| Your assignment |
For the records below, output each line exactly as it appears, from the first through the line with "Calculations on tetragonal".

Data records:
☆ ☆ ☆ ☆

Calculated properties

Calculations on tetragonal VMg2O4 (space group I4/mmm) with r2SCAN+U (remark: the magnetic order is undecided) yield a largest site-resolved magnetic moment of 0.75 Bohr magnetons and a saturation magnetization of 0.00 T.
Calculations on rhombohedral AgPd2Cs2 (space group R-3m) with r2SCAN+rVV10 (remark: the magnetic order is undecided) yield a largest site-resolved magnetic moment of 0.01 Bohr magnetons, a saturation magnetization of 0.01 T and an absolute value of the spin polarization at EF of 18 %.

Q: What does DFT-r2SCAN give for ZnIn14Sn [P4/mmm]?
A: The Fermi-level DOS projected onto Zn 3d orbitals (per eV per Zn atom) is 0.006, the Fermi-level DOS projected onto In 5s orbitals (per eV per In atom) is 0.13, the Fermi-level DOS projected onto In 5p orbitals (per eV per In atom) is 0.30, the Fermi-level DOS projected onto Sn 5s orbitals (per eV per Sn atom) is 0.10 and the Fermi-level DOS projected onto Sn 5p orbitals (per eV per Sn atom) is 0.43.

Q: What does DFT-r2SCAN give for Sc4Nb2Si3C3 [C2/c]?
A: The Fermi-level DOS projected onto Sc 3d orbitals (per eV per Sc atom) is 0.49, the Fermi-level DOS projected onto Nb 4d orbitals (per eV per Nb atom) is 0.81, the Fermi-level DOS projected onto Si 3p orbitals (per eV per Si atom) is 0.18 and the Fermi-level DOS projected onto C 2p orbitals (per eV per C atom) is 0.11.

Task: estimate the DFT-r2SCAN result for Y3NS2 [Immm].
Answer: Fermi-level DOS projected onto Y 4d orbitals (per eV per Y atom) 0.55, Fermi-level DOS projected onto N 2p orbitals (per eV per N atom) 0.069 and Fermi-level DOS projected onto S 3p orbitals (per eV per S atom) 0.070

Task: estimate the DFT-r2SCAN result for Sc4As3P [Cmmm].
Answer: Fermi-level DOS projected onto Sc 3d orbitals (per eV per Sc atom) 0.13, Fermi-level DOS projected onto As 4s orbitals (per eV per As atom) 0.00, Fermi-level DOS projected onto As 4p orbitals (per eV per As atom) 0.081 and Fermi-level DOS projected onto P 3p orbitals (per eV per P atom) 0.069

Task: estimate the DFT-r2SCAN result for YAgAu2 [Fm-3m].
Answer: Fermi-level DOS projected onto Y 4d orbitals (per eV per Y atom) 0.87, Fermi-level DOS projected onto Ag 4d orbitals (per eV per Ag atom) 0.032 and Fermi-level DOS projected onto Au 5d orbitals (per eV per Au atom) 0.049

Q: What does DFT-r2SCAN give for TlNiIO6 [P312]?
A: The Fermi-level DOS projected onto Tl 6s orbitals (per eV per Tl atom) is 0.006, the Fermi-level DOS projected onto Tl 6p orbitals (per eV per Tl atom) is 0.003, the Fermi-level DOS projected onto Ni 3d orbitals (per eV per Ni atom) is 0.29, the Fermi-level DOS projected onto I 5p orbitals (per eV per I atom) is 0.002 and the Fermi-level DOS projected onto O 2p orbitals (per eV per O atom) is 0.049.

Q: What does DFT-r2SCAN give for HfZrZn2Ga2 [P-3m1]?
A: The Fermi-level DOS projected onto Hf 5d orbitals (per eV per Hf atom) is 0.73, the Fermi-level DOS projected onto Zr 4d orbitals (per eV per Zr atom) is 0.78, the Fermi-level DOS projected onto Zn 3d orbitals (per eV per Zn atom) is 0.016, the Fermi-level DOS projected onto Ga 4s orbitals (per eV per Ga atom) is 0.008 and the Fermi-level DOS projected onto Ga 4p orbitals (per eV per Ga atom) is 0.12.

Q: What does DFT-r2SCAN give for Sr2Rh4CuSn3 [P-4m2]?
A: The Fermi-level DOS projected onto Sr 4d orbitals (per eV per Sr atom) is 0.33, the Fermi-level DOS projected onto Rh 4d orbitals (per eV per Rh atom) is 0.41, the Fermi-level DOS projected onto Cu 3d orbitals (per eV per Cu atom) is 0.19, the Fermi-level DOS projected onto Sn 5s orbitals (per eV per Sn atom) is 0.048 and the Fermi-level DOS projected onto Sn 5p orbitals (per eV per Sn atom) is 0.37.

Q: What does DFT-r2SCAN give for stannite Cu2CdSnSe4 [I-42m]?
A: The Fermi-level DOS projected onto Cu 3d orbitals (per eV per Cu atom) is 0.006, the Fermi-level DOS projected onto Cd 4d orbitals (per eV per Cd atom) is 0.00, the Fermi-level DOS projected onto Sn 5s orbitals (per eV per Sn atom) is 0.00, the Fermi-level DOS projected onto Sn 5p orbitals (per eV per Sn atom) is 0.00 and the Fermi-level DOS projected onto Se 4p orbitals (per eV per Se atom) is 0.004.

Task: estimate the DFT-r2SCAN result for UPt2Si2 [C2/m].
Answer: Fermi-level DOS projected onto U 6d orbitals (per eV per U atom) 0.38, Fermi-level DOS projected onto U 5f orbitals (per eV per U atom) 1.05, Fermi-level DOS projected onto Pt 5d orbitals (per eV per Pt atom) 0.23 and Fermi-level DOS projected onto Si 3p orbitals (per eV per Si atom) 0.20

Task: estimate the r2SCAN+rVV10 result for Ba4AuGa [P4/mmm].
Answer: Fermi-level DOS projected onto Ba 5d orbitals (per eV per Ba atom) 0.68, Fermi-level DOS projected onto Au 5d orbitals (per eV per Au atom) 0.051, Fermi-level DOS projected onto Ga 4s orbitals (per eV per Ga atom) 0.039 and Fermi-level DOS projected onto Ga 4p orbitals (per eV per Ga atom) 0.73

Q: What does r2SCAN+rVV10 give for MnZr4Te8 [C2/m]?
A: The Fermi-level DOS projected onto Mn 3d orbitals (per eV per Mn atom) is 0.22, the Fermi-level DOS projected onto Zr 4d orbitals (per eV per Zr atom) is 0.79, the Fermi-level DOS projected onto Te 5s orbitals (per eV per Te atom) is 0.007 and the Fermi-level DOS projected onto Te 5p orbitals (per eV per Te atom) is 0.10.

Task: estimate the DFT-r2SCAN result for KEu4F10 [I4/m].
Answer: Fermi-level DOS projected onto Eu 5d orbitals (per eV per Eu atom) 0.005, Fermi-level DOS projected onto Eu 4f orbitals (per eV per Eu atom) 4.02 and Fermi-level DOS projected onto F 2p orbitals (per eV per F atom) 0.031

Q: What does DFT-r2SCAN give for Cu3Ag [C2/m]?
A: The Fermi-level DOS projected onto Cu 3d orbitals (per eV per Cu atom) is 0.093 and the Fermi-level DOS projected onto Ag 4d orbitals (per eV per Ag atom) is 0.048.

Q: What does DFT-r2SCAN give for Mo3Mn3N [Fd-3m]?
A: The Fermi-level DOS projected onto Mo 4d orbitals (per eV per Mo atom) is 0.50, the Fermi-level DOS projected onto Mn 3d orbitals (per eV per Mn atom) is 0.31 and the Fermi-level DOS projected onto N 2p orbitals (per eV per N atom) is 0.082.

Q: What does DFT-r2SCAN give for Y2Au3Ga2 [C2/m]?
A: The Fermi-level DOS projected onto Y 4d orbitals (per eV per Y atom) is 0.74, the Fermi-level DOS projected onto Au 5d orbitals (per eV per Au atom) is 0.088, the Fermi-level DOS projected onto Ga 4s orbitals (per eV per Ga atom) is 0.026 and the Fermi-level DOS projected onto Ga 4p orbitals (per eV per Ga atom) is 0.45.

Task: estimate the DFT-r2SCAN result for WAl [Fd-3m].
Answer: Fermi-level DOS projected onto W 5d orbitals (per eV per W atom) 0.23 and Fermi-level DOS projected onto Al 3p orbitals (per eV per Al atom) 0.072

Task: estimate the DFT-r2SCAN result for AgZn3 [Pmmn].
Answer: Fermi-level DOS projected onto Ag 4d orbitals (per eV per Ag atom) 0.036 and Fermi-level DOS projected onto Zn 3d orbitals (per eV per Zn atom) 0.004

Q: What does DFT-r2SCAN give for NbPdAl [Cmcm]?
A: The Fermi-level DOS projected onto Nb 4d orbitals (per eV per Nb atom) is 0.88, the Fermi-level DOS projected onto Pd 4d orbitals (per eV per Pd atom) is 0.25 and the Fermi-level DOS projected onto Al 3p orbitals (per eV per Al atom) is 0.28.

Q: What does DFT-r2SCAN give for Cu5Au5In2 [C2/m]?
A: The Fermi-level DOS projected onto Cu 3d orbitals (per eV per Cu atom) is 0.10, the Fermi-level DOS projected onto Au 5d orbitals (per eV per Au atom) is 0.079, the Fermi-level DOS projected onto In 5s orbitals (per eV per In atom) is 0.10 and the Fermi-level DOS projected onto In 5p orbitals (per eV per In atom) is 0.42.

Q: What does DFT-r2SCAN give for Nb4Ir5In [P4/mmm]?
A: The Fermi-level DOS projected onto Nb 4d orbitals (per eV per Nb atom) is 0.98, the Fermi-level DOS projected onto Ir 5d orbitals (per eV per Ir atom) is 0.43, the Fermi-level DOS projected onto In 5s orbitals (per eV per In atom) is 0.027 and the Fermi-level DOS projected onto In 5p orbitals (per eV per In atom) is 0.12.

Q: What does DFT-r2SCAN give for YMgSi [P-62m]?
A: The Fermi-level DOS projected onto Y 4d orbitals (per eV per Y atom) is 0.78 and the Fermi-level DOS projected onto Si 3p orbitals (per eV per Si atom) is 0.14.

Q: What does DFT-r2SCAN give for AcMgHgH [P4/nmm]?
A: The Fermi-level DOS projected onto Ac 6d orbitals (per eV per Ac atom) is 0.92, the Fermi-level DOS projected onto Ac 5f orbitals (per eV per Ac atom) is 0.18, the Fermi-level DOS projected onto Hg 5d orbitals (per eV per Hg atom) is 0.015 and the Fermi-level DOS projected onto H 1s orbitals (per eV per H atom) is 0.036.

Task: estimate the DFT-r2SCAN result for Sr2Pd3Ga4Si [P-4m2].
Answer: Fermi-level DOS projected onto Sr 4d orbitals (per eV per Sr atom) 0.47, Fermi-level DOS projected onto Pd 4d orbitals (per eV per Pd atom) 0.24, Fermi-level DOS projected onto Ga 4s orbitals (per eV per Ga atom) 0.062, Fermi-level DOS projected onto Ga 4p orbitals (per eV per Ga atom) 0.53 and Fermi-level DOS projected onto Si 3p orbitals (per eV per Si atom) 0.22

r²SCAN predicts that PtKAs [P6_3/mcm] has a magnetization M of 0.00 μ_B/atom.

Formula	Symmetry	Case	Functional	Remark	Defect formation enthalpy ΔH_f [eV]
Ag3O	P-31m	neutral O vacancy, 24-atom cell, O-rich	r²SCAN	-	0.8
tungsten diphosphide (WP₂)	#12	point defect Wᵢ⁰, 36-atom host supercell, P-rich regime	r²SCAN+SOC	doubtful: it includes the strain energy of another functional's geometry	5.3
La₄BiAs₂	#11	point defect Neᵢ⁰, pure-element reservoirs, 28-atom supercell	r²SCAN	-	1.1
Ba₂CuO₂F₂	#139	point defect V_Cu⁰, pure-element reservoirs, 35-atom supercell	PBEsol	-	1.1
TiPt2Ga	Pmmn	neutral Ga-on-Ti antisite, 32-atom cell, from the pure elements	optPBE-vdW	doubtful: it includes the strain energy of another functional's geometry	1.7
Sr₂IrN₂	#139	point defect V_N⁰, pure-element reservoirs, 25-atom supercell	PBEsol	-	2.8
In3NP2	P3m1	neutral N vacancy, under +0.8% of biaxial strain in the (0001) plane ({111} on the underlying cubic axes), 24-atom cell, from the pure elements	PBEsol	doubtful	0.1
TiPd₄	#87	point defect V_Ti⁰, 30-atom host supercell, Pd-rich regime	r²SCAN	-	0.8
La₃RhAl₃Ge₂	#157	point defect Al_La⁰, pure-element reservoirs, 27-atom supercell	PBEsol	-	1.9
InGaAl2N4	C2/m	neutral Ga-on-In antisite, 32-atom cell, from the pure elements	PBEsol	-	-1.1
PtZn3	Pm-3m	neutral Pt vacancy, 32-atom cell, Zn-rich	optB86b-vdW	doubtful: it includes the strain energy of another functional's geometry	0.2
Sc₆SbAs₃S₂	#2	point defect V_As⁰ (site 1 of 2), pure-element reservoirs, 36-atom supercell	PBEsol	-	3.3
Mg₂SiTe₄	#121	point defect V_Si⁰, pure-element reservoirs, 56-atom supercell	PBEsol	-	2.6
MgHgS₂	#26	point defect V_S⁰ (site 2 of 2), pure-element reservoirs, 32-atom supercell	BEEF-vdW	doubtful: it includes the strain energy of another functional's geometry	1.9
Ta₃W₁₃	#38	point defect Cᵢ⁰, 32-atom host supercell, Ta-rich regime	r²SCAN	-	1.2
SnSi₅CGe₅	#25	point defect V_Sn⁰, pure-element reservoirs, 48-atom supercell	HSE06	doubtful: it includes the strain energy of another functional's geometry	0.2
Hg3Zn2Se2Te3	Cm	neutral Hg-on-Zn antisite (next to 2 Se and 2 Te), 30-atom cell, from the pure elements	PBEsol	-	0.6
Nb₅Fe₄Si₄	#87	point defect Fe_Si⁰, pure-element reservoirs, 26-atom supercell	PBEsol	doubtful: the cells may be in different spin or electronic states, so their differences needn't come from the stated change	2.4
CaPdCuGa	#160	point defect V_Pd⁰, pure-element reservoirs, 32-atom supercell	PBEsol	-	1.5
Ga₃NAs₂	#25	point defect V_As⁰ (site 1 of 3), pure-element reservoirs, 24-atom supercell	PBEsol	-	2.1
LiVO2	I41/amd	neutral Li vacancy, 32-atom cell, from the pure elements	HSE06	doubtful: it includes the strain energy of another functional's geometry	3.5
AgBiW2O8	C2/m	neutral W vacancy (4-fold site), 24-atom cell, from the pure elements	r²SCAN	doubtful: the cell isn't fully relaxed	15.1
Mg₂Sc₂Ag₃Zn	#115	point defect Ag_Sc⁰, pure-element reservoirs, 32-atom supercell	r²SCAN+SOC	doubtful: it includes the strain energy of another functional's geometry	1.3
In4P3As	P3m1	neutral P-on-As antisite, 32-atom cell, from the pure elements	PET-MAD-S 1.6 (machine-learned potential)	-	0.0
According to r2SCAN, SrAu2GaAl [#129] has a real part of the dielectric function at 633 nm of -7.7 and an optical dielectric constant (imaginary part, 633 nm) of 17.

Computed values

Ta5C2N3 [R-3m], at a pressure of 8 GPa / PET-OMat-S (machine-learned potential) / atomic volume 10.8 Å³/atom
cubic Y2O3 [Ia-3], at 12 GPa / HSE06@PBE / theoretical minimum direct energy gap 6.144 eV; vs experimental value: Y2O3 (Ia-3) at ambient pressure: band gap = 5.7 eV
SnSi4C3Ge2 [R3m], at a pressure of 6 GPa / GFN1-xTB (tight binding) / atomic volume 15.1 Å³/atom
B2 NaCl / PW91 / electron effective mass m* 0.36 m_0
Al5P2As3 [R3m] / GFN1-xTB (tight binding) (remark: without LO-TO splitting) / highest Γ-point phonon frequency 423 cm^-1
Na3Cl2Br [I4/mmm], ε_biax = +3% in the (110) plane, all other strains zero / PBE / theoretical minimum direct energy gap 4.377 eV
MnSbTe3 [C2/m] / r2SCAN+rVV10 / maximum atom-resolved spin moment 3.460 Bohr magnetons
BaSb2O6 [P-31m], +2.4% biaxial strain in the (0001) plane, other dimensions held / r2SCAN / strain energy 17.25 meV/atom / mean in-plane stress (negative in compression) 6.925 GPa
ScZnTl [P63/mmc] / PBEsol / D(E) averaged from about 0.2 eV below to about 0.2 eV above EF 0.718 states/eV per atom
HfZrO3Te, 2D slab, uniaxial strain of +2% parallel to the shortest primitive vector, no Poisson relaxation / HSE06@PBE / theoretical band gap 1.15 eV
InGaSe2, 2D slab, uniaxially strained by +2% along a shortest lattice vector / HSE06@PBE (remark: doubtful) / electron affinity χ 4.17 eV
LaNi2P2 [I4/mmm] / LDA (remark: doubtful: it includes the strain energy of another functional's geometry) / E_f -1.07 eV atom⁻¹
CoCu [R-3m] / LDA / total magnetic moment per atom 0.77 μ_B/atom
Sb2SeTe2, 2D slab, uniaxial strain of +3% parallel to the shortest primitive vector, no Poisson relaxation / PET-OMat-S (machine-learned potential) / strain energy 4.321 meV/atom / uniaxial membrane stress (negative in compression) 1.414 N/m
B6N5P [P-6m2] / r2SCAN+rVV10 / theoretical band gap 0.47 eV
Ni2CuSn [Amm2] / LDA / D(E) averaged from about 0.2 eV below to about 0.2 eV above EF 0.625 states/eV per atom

☆ ☆ ☆ ☆

| Answer to the exercise |
Calculated properties

Calculations on tetragonal VMg2O4 (space group I4/mmm) with r2SCAN+U (remark: the magnetic order is undecided) yield a largest site-resolved magnetic moment of 0.75 Bohr magnetons and a saturation magnetization of 0.00 T.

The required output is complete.